> **TASK INSTRUCTIONS**
Give back the line below containing "0.358 states/eV per atom" and every later line, exactly.

> **GIVEN RECORDS**
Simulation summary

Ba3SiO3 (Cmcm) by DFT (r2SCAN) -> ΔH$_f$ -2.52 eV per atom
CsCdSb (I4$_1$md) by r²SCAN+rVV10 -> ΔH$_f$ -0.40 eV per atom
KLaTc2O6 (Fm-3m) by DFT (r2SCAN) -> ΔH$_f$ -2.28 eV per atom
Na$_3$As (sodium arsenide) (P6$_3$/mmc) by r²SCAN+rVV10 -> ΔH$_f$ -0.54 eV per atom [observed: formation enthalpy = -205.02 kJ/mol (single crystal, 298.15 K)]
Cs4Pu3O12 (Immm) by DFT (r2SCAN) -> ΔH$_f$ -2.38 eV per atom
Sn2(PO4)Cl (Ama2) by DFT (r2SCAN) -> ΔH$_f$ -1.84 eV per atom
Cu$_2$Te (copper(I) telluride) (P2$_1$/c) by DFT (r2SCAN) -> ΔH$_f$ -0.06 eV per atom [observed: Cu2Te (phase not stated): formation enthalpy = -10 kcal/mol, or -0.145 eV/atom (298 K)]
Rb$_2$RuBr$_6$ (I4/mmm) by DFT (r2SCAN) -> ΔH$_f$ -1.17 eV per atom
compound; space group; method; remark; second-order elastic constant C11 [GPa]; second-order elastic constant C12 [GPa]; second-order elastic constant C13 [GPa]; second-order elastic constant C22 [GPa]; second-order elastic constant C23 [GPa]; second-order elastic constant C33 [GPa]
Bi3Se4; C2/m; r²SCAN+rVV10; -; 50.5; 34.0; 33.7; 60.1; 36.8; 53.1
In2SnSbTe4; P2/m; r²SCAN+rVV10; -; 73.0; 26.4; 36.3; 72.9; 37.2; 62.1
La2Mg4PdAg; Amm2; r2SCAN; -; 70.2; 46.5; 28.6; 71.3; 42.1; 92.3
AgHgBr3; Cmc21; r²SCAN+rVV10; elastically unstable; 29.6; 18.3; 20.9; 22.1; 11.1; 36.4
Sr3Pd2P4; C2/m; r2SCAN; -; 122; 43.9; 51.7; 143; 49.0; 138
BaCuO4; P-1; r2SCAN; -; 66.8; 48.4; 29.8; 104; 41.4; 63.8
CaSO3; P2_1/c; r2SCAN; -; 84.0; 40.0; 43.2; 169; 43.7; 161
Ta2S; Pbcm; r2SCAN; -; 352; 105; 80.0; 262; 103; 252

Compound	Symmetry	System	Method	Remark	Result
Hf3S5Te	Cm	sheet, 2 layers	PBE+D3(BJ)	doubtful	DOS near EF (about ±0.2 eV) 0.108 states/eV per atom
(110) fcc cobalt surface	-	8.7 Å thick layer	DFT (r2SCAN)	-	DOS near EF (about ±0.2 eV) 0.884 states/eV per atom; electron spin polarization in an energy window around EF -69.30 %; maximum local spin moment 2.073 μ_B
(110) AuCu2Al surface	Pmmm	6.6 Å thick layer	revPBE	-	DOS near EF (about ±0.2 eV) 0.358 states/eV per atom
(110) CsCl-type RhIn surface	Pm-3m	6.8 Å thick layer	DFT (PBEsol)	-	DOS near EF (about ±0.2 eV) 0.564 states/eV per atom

> **RESPONSE**
(110) AuCu2Al surface	Pmmm	6.6 Å thick layer	revPBE	-	DOS near EF (about ±0.2 eV) 0.358 states/eV per atom
(110) CsCl-type RhIn surface	Pm-3m	6.8 Å thick layer	DFT (PBEsol)	-	DOS near EF (about ±0.2 eV) 0.564 states/eV per atom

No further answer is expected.